● **WHAT THE TASK REQUIRES**: From the records below, set down exactly the lines starting with the line that contains "Ca1.94Eu0.06MgSb2: 1.1, 30" and going on through the line that contains "BeAu on Si(111), with". Nothing else is wanted.

※ ※ ※

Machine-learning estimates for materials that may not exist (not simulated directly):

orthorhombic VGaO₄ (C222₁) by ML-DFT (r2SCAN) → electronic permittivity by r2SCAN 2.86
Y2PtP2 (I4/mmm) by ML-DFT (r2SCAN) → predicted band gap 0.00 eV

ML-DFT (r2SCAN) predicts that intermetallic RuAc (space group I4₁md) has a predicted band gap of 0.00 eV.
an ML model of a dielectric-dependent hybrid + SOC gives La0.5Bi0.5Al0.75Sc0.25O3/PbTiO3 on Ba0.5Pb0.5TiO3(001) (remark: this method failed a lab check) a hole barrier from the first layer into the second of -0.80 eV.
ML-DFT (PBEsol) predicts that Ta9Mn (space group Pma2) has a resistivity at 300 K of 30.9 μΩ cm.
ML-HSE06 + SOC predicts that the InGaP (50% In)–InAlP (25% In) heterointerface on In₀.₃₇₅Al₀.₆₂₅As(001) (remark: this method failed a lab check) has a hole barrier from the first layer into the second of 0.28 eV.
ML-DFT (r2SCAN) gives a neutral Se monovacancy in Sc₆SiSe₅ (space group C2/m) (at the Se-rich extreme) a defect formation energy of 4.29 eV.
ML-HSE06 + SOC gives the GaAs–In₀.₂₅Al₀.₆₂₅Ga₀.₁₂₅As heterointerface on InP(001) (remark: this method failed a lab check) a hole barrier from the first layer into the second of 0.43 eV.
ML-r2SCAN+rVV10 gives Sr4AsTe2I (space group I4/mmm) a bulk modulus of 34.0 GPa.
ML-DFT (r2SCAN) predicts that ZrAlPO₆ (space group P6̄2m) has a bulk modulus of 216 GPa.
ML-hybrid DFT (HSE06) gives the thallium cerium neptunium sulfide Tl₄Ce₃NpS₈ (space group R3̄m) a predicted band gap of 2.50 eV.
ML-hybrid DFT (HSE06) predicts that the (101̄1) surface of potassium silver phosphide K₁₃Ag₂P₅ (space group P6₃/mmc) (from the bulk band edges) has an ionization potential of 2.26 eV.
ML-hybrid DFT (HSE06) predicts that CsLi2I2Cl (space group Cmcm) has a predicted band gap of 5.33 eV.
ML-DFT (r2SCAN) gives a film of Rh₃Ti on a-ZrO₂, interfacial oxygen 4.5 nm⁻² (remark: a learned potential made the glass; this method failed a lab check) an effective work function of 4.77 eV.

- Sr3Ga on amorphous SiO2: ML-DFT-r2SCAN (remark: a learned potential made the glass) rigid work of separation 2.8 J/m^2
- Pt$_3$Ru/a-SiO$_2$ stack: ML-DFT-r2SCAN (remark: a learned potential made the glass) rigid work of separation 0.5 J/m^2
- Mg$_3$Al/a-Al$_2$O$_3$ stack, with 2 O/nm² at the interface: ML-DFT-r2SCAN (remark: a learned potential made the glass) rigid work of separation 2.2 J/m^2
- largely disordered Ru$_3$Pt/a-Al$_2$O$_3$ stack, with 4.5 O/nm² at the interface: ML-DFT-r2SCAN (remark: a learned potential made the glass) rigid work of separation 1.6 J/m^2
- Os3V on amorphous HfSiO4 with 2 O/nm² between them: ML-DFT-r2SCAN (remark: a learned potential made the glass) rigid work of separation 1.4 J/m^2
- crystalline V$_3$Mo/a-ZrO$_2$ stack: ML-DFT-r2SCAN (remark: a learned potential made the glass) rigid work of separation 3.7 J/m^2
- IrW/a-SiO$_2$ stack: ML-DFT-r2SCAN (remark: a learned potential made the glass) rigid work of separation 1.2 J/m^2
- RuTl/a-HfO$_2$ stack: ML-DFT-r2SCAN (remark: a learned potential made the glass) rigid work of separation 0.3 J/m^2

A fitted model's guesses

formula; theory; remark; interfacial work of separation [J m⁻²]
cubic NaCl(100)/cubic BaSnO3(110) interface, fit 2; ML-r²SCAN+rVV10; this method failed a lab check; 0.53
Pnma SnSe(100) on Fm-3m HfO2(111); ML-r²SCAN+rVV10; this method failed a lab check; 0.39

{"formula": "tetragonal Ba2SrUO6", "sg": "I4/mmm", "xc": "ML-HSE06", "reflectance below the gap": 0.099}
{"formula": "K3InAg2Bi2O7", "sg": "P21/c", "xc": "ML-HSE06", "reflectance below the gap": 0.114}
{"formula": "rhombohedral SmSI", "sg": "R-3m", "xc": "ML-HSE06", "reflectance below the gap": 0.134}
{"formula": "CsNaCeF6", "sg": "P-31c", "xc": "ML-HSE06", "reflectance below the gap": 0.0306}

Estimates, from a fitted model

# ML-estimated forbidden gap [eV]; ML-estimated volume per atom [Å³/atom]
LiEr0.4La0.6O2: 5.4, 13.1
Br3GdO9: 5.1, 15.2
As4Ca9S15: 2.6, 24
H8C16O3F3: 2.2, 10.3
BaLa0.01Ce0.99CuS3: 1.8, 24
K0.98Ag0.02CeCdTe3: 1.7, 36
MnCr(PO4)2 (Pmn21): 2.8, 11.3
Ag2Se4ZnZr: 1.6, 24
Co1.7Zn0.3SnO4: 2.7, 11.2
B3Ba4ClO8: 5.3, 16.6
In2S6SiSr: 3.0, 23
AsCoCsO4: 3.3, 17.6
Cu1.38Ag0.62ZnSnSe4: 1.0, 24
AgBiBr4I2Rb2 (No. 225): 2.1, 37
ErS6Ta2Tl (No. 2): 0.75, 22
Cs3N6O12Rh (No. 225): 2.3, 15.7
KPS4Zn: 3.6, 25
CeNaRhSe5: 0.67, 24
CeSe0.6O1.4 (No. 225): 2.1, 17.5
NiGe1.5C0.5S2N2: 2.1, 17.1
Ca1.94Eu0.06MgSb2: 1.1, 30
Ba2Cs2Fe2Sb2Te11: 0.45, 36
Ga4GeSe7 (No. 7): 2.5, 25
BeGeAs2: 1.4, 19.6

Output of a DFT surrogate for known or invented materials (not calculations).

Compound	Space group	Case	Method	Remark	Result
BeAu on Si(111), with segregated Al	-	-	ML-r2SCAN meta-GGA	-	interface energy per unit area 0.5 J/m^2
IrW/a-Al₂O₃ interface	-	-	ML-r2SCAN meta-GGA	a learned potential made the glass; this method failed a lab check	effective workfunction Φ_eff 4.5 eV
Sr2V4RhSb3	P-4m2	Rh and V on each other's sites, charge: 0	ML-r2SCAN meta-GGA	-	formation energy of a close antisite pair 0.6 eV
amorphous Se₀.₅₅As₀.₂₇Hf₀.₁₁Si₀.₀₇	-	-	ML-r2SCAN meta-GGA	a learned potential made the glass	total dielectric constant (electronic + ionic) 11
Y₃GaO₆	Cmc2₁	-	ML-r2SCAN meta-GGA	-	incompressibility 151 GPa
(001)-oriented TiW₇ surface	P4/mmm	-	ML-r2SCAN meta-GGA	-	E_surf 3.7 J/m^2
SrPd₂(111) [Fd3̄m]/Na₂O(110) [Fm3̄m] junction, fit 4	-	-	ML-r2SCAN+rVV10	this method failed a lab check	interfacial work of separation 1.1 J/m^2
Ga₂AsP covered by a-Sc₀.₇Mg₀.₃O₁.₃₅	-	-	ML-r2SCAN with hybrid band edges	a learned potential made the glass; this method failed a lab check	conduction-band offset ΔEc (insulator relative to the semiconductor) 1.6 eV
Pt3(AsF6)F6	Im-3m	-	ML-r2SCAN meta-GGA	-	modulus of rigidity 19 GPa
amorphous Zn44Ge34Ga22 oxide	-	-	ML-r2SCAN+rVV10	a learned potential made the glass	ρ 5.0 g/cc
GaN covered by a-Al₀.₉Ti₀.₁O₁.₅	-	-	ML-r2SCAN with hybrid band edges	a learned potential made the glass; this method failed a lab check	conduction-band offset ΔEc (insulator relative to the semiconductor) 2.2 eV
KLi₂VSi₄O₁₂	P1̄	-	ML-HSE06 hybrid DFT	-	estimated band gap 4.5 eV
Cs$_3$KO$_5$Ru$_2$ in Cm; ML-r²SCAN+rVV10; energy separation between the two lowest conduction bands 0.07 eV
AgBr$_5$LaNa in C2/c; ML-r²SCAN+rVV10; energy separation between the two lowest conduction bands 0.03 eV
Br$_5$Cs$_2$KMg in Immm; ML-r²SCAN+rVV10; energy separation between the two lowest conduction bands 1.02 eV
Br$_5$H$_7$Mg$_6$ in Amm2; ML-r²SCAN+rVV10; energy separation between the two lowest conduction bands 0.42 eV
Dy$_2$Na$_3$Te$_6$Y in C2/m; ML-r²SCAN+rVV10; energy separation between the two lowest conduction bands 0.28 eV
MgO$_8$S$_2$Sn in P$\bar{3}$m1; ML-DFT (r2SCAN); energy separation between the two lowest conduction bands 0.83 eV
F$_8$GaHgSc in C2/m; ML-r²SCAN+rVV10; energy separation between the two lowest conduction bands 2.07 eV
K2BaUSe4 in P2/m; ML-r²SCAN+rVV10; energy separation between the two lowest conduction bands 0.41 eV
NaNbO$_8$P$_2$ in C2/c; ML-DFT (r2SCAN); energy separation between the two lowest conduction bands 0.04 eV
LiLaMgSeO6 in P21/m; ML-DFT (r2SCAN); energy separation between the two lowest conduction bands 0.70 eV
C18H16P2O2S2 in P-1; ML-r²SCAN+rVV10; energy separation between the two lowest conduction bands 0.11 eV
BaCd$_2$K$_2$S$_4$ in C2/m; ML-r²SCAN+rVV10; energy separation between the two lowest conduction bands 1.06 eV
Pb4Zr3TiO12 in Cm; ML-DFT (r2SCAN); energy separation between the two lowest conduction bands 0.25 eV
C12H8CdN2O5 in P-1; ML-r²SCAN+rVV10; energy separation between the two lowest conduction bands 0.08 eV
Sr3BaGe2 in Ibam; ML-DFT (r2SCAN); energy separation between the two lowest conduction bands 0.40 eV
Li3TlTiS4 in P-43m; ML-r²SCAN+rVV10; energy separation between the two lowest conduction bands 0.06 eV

※ ※ ※

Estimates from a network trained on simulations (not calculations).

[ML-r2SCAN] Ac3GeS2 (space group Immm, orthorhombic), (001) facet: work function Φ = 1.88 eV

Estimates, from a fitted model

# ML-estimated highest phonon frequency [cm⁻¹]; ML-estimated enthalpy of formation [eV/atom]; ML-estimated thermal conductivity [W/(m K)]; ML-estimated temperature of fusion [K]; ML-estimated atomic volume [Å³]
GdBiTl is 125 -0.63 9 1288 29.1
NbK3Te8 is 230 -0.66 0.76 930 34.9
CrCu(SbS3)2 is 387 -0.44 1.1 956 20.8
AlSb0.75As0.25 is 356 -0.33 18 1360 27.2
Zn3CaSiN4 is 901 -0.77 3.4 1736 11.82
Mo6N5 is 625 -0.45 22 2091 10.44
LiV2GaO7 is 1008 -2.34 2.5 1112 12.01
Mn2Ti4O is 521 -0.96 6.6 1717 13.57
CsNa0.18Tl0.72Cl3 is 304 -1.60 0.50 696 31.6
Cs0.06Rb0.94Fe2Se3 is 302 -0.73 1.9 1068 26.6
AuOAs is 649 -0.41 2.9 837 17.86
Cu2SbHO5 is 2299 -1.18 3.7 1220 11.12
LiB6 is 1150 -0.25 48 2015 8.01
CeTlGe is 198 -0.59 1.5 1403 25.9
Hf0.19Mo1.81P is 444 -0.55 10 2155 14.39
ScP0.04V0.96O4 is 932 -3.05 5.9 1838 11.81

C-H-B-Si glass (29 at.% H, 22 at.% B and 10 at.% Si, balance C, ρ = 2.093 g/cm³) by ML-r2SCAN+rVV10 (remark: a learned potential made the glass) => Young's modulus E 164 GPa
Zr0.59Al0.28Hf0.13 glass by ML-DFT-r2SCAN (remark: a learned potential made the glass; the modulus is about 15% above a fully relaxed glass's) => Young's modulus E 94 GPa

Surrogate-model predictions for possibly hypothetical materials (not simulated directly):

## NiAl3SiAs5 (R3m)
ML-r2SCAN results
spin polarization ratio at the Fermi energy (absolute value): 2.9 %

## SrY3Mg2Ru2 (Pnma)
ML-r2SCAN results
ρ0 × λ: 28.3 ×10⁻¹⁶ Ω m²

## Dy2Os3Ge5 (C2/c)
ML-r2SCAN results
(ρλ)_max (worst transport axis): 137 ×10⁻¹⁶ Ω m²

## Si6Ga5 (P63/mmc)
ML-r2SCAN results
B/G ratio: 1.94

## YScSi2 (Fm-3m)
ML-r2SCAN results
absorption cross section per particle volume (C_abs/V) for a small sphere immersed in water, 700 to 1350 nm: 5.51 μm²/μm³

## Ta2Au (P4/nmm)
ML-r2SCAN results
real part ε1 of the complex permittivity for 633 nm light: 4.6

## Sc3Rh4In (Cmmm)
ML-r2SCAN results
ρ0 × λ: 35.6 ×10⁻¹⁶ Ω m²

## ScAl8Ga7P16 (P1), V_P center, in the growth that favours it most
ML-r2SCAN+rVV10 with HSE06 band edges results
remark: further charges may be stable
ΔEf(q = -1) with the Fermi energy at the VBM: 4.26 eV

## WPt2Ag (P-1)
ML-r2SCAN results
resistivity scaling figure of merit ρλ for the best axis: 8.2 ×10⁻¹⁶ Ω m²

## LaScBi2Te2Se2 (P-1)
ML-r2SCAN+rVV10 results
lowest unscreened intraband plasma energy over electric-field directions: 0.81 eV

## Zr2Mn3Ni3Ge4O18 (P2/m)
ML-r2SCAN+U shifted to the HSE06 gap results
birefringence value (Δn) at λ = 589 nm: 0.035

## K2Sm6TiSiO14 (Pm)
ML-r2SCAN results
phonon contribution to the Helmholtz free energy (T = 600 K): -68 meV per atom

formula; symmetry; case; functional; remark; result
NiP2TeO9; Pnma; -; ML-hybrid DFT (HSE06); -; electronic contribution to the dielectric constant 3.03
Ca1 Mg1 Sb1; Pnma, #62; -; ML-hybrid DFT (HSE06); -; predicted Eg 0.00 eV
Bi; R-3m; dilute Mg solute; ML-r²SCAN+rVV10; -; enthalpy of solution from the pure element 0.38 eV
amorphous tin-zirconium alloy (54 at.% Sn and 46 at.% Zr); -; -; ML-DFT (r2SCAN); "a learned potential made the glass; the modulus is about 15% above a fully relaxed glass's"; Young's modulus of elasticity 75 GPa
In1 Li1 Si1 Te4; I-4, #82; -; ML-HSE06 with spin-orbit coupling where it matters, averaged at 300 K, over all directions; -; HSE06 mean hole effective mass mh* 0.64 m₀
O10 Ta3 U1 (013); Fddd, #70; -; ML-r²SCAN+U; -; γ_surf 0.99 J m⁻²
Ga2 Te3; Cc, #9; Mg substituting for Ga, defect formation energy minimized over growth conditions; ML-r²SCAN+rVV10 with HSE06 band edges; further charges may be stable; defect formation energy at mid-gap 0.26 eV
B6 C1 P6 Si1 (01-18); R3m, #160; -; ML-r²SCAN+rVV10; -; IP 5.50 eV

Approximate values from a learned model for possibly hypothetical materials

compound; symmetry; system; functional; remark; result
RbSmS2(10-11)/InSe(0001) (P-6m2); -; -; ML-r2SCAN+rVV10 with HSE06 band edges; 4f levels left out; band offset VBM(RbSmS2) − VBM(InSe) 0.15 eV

※ ※ ※

● **RESULT OF THIS TASK**:
Ca1.94Eu0.06MgSb2: 1.1, 30
Ba2Cs2Fe2Sb2Te11: 0.45, 36
Ga4GeSe7 (No. 7): 2.5, 25
BeGeAs2: 1.4, 19.6

Output of a DFT surrogate for known or invented materials (not calculations).

Compound	Space group	Case	Method	Remark	Result
BeAu on Si(111), with segregated Al	-	-	ML-r2SCAN meta-GGA	-	interface energy per unit area 0.5 J/m^2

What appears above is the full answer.